### Requirement
Keep to one stretch of the data below, the lines from the one with "A: The hole" up to and including the one with "Q: What does PET-OMat-S", and return that stretch exactly.

### Data for processing

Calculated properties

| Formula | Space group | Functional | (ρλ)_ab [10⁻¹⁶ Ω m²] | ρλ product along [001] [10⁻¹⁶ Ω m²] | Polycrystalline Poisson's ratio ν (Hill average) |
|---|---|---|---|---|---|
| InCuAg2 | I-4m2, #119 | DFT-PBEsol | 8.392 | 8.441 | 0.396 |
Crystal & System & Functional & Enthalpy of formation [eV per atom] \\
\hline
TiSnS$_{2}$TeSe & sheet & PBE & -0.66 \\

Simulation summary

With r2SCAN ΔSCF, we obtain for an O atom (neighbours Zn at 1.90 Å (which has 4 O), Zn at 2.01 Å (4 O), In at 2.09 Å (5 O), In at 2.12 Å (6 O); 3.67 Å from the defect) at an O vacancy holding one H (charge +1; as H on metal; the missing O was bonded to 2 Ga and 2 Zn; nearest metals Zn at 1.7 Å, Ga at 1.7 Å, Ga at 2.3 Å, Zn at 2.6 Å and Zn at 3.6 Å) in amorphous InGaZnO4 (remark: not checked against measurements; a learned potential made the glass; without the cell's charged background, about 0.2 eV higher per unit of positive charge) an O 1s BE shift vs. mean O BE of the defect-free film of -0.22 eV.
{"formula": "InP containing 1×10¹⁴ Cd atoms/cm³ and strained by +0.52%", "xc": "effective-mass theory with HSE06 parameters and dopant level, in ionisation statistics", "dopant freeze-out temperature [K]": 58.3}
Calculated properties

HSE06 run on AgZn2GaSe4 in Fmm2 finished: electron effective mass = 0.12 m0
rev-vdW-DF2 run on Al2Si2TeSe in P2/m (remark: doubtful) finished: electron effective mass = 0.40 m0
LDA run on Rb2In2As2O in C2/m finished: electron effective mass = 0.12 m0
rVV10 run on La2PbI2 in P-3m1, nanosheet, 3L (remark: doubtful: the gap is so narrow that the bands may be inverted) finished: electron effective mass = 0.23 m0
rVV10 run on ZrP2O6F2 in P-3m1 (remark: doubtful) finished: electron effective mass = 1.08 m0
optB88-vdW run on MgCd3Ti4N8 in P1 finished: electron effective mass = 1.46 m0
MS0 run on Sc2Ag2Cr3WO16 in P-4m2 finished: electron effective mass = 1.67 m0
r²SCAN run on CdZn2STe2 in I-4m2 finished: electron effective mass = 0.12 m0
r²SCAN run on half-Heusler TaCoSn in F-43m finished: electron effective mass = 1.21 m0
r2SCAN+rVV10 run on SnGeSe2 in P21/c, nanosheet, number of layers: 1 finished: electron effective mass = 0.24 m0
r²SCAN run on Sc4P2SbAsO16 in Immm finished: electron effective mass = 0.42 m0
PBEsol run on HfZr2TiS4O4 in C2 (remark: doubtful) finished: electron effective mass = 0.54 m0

...

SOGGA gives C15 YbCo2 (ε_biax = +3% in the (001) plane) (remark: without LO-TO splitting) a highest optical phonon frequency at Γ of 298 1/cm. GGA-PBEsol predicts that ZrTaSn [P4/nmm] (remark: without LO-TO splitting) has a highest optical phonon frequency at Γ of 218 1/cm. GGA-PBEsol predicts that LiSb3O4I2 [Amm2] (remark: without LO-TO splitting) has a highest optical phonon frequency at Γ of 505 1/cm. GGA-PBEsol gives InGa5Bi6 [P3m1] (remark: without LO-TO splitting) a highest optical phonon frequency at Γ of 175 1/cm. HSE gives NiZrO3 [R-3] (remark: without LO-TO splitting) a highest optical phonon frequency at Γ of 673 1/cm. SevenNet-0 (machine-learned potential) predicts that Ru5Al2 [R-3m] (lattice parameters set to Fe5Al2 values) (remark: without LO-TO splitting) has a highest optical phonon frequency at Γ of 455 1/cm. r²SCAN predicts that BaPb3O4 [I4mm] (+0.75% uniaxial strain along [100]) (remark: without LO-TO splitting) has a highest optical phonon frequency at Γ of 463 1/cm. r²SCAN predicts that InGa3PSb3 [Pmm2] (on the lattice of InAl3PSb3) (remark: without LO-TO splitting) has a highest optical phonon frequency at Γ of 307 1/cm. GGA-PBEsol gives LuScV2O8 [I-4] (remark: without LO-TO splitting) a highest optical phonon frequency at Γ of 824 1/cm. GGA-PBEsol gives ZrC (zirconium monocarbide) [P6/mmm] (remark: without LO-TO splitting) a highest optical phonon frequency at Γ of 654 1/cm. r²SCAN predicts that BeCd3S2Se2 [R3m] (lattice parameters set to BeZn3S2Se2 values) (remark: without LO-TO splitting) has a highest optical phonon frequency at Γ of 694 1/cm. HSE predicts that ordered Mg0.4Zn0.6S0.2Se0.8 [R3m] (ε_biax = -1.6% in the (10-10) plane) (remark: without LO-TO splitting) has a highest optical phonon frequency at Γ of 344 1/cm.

---

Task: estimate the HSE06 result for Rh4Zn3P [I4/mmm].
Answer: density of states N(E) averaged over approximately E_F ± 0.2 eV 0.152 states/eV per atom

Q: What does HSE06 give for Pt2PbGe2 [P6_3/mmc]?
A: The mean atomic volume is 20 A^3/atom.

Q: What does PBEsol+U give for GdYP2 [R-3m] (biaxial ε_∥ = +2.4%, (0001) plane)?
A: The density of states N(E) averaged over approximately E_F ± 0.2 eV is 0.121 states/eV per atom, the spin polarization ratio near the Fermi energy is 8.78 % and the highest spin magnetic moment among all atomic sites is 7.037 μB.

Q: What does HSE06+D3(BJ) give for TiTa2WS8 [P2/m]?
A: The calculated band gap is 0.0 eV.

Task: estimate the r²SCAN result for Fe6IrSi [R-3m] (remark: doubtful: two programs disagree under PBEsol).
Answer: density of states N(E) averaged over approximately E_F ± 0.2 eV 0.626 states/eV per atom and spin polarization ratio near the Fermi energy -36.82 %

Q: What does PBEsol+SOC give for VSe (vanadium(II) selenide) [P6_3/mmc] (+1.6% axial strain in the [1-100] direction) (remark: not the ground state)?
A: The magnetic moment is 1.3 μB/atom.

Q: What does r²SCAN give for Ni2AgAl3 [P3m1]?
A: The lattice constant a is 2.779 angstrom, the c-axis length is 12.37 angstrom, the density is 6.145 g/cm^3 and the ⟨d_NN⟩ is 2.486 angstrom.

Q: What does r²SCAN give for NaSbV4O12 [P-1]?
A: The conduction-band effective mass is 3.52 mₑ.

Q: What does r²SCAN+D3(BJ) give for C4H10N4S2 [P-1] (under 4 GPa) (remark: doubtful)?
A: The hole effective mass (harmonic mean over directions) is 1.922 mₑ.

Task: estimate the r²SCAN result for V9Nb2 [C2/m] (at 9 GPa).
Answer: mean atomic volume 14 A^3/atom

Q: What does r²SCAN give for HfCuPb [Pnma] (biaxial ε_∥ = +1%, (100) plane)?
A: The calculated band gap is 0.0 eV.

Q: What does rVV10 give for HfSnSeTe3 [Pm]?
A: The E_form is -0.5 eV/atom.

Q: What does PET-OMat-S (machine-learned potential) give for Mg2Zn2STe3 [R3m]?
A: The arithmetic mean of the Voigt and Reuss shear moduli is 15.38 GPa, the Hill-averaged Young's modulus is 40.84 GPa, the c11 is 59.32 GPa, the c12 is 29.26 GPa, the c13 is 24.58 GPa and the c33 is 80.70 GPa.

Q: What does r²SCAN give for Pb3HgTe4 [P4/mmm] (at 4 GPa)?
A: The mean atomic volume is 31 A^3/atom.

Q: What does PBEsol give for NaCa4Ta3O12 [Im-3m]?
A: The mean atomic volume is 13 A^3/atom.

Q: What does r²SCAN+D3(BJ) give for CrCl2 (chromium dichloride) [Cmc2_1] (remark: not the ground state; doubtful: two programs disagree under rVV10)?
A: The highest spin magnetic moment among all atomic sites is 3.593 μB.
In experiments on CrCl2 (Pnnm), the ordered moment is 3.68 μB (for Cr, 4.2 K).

### Solution
A: The hole effective mass (harmonic mean over directions) is 1.922 mₑ.

Task: estimate the r²SCAN result for V9Nb2 [C2/m] (at 9 GPa).
Answer: mean atomic volume 14 A^3/atom

Q: What does r²SCAN give for HfCuPb [Pnma] (biaxial ε_∥ = +1%, (100) plane)?
A: The calculated band gap is 0.0 eV.

Q: What does rVV10 give for HfSnSeTe3 [Pm]?
A: The E_form is -0.5 eV/atom.

Q: What does PET-OMat-S (machine-learned potential) give for Mg2Zn2STe3 [R3m]?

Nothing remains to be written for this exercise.